**WORK REQUEST**
In how many lines of the data below does the word "rhombohedral" appear? Reply with the number and nothing more.

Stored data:

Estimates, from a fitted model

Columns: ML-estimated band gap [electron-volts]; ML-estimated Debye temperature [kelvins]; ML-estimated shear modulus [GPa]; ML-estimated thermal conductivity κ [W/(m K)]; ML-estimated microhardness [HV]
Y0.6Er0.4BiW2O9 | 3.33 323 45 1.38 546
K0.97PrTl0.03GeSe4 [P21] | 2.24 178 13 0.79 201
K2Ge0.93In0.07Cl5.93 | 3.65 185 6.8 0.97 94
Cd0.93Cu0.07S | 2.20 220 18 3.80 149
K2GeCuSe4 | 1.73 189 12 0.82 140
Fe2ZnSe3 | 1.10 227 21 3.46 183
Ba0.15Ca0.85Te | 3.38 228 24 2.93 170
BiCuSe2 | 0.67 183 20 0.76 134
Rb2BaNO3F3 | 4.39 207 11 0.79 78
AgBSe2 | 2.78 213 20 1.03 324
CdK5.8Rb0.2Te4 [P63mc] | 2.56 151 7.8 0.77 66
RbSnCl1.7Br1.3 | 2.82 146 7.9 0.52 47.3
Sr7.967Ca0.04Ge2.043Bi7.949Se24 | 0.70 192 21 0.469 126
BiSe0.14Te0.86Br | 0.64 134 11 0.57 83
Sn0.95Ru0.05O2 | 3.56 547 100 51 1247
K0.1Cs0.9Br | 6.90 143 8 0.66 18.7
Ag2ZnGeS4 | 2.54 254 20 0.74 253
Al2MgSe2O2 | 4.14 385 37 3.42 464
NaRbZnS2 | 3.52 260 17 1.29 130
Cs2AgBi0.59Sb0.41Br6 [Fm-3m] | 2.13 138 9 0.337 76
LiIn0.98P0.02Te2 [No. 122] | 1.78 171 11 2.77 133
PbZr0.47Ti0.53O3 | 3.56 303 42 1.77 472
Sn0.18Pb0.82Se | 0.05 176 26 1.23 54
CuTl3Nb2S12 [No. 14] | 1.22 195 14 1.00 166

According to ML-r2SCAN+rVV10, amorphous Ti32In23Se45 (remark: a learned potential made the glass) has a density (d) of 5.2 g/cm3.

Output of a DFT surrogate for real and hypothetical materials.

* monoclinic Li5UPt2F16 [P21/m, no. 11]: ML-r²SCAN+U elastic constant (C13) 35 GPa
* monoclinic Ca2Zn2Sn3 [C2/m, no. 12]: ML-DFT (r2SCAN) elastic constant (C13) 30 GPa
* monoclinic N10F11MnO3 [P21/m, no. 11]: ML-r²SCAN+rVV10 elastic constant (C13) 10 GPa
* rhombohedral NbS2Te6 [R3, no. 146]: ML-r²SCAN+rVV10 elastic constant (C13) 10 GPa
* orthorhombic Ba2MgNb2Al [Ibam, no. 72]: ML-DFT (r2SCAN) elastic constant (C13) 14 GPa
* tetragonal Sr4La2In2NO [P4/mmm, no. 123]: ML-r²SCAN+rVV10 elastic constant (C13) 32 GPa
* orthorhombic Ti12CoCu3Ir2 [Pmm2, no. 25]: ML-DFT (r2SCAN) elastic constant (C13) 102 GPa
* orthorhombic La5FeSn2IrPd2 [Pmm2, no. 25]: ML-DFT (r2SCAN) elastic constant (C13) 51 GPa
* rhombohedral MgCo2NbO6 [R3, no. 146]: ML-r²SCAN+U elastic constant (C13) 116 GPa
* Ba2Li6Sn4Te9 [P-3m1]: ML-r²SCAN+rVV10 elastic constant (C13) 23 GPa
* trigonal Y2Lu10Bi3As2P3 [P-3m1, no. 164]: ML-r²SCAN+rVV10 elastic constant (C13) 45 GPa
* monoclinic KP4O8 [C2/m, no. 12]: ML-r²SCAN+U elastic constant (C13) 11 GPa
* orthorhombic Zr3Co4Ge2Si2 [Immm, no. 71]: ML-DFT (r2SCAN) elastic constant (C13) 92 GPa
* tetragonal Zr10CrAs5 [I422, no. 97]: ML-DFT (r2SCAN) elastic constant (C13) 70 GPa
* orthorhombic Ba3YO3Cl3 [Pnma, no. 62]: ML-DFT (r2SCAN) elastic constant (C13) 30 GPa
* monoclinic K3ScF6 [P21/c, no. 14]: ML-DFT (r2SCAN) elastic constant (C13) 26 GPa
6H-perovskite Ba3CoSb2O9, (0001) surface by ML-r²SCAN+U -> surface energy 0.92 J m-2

**ANSWER TO THE EXERCISE**
2